**Problem requirements**
Word for word, restate every record.

Stored items
S -0.965 -8.926 1.22
S 2.962 -8.929 1.217
S -0.965 -5.003 1.22
S 2.962 -4.998 1.218
S -0.963 -12.958 1.382
S 2.961 -12.96 1.383
S -4.996 -8.927 1.383
S 6.995 -8.93 1.384
La 0.998 -6.965 2.923
La -2.932 -14.922 3.034
La 0.995 -10.994 3.036
La -6.962 -10.892 3.037
La -2.984 -10.943 2.961
La 4.973 -10.946 2.96
La -3.034 -6.964 3.039
La 0.995 -14.925 3.099
O -2.983 -12.92 4.236
O 4.974 -12.921 4.239
O -4.962 -10.944 4.237
O -1.008 -10.942 4.235
O 2.996 -10.943 4.236
O 6.951 -10.943 4.234
O -2.982 -8.966 4.238
O 0.997 -8.955 4.204
O 4.975 -8.966 4.233
O -0.997 -6.964 4.203
O 2.985 -6.963 4.201
O 0.997 -4.973 4.203
O 0.996 -16.9 4.391
O -0.983 -14.923 4.388
O 2.969 -14.924 4.388
O 0.994 -12.945 4.385
La -1.062 -16.977 5.542
La 3.05 -16.977 5.542
La -4.996 -12.954 5.488
La 6.983 -12.952 5.487
La -1.061 -12.868 5.54
La 3.046 -12.869 5.541
La -0.975 -8.933 5.489
La 2.964 -8.933 5.487
S 0.993 -18.937 7.104
S -3.025 -14.923 7.1
S 5.01 -14.923 7.102
S 0.993 -10.908 7.103
S -2.987 -18.904 7.18
S -6.966 -14.924 7.166
S -2.986 -10.943 7.181
Cu 0.998 -20.902 8.529
Cu -1.008 -19.012 8.519
Cu 2.994 -19.019 8.516
Cu -4.965 -18.785 8.515
Cu -6.961 -16.903 8.531
Cu -4.978 -14.923 8.519
Cu 6.97 -14.923 8.518
Cu -1.007 -10.832 8.517

One S vacancy (Cu16La16O16S15, charge -2), relaxed in r2SCAN:
63
Lattice="-7.9585 -7.9585 0 7.9585 -7.9585 0 0 -7.9585 8.5369" pbc="T T T"
Cu 1.007 -12.849 0.029
Cu -0.991 -10.877 0.047
Cu 2.976 -10.909 0.029
Cu -2.976 -8.943 0.015
Cu 4.963 -8.938 0.025
Cu -2.977 -4.986 0.019
Cu 4.967 -4.992 0.025
Cu -0.993 -3.049 0.047
Cu 2.981 -3.017 0.032
Cu 1.011 -1.077 0.028
Cu -0.931 -14.923 0.055
Cu -5.043 -6.965 0.053
S -0.952 -12.917 1.377
S 2.966 -12.93 1.385
S -4.995 -8.957 1.388
S 7.008 -8.972 1.377
S -1.107 -8.943 1.436
S -1.097 -4.992 1.429
S 3.124 -9.003 1.462
S 3.122 -4.933 1.459
La 1.001 -6.967 2.911
La -3 -14.925 2.989
La 0.993 -14.925 3.038
La 1.002 -10.953 3.022
La 4.972 -10.952 3.016
La -6.958 -10.939 3.021
La -2.984 -10.939 3.02
La -2.967 -6.967 3.005
O 2.967 -6.967 4.242
O -0.987 -18.914 4.287
O -2.995 -16.915 4.293
O 0.992 -16.898 4.309
O -1.008 -14.925 4.282
O 2.98 -14.925 4.294
O 0.992 -12.953 4.311
O -2.995 -12.936 4.293
O 4.987 -12.948 4.311
O 2.977 -10.954 4.307
O -4.983 -10.939 4.305
O -0.985 -10.935 4.291
O 0.998 -8.951 4.255
O -2.969 -8.943 4.315
O -0.966 -6.966 4.251
O 0.997 -4.983 4.254
La -4.984 -12.945 5.524
La 6.976 -12.948 5.536
La -0.981 -8.942 5.538
La 2.975 -8.946 5.525
La -1.029 -16.909 5.563
La 3.003 -16.896 5.573
La 3.002 -12.955 5.573
La -1.028 -12.942 5.561
S -2.985 -18.903 7.204
S -6.968 -14.921 7.205
S -3.179 -14.924 7.176
S 5.146 -14.925 7.195
S -2.981 -10.946 7.205
S 0.988 -18.654 7.304
S 0.99 -11.183 7.304
Cu 0.984 -16.055 7.796
Cu 0.983 -13.721 7.834
Cu -1.08 -14.915 8.278
Cu 3.042 -14.913 8.316

One S vacancy (Cu16La16O16S15, charge +1, atomic moments summing to 0.5 μB), loosely relaxed in r2SCAN:
63
Lattice="-7.9585 -7.9585 0 7.9585 -7.9585 0 0 -7.9585 8.5369" pbc="T T T"
Cu -2.962 -12.933 0.012
Cu 0.996 -12.922 0.003
Cu -2.998 -8.954 0.012
Cu 4.997 -8.953 0.013
Cu 0.992 -8.806 0.013
Cu 2.856 -6.965 0.012
Cu 0.992 -5.122 0.013
Cu -2.999 -4.973 0.013
Cu 0.997 -1.004 0.003
S -0.972 -8.928 1.289
S 2.967 -8.941 1.279
S -0.971 -5.002 1.288
S 2.967 -4.988 1.278
S -0.986 -12.935 1.352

**Result**
S -0.965 -8.926 1.22
S 2.962 -8.929 1.217
S -0.965 -5.003 1.22
S 2.962 -4.998 1.218
S -0.963 -12.958 1.382
S 2.961 -12.96 1.383
S -4.996 -8.927 1.383
S 6.995 -8.93 1.384
La 0.998 -6.965 2.923
La -2.932 -14.922 3.034
La 0.995 -10.994 3.036
La -6.962 -10.892 3.037
La -2.984 -10.943 2.961
La 4.973 -10.946 2.96
La -3.034 -6.964 3.039
La 0.995 -14.925 3.099
O -2.983 -12.92 4.236
O 4.974 -12.921 4.239
O -4.962 -10.944 4.237
O -1.008 -10.942 4.235
O 2.996 -10.943 4.236
O 6.951 -10.943 4.234
O -2.982 -8.966 4.238
O 0.997 -8.955 4.204
O 4.975 -8.966 4.233
O -0.997 -6.964 4.203
O 2.985 -6.963 4.201
O 0.997 -4.973 4.203
O 0.996 -16.9 4.391
O -0.983 -14.923 4.388
O 2.969 -14.924 4.388
O 0.994 -12.945 4.385
La -1.062 -16.977 5.542
La 3.05 -16.977 5.542
La -4.996 -12.954 5.488
La 6.983 -12.952 5.487
La -1.061 -12.868 5.54
La 3.046 -12.869 5.541
La -0.975 -8.933 5.489
La 2.964 -8.933 5.487
S 0.993 -18.937 7.104
S -3.025 -14.923 7.1
S 5.01 -14.923 7.102
S 0.993 -10.908 7.103
S -2.987 -18.904 7.18
S -6.966 -14.924 7.166
S -2.986 -10.943 7.181
Cu 0.998 -20.902 8.529
Cu -1.008 -19.012 8.519
Cu 2.994 -19.019 8.516
Cu -4.965 -18.785 8.515
Cu -6.961 -16.903 8.531
Cu -4.978 -14.923 8.519
Cu 6.97 -14.923 8.518
Cu -1.007 -10.832 8.517

One S vacancy (Cu16La16O16S15, charge -2), relaxed in r2SCAN:
63
Lattice="-7.9585 -7.9585 0 7.9585 -7.9585 0 0 -7.9585 8.5369" pbc="T T T"
Cu 1.007 -12.849 0.029
Cu -0.991 -10.877 0.047
Cu 2.976 -10.909 0.029
Cu -2.976 -8.943 0.015
Cu 4.963 -8.938 0.025
Cu -2.977 -4.986 0.019
Cu 4.967 -4.992 0.025
Cu -0.993 -3.049 0.047
Cu 2.981 -3.017 0.032
Cu 1.011 -1.077 0.028
Cu -0.931 -14.923 0.055
Cu -5.043 -6.965 0.053
S -0.952 -12.917 1.377
S 2.966 -12.93 1.385
S -4.995 -8.957 1.388
S 7.008 -8.972 1.377
S -1.107 -8.943 1.436
S -1.097 -4.992 1.429
S 3.124 -9.003 1.462
S 3.122 -4.933 1.459
La 1.001 -6.967 2.911
La -3 -14.925 2.989
La 0.993 -14.925 3.038
La 1.002 -10.953 3.022
La 4.972 -10.952 3.016
La -6.958 -10.939 3.021
La -2.984 -10.939 3.02
La -2.967 -6.967 3.005
O 2.967 -6.967 4.242
O -0.987 -18.914 4.287
O -2.995 -16.915 4.293
O 0.992 -16.898 4.309
O -1.008 -14.925 4.282
O 2.98 -14.925 4.294
O 0.992 -12.953 4.311
O -2.995 -12.936 4.293
O 4.987 -12.948 4.311
O 2.977 -10.954 4.307
O -4.983 -10.939 4.305
O -0.985 -10.935 4.291
O 0.998 -8.951 4.255
O -2.969 -8.943 4.315
O -0.966 -6.966 4.251
O 0.997 -4.983 4.254
La -4.984 -12.945 5.524
La 6.976 -12.948 5.536
La -0.981 -8.942 5.538
La 2.975 -8.946 5.525
La -1.029 -16.909 5.563
La 3.003 -16.896 5.573
La 3.002 -12.955 5.573
La -1.028 -12.942 5.561
S -2.985 -18.903 7.204
S -6.968 -14.921 7.205
S -3.179 -14.924 7.176
S 5.146 -14.925 7.195
S -2.981 -10.946 7.205
S 0.988 -18.654 7.304
S 0.99 -11.183 7.304
Cu 0.984 -16.055 7.796
Cu 0.983 -13.721 7.834
Cu -1.08 -14.915 8.278
Cu 3.042 -14.913 8.316

One S vacancy (Cu16La16O16S15, charge +1, atomic moments summing to 0.5 μB), loosely relaxed in r2SCAN:
63
Lattice="-7.9585 -7.9585 0 7.9585 -7.9585 0 0 -7.9585 8.5369" pbc="T T T"
Cu -2.962 -12.933 0.012
Cu 0.996 -12.922 0.003
Cu -2.998 -8.954 0.012
Cu 4.997 -8.953 0.013
Cu 0.992 -8.806 0.013
Cu 2.856 -6.965 0.012
Cu 0.992 -5.122 0.013
Cu -2.999 -4.973 0.013
Cu 0.997 -1.004 0.003
S -0.972 -8.928 1.289
S 2.967 -8.941 1.279
S -0.971 -5.002 1.288
S 2.967 -4.988 1.278
S -0.986 -12.935 1.352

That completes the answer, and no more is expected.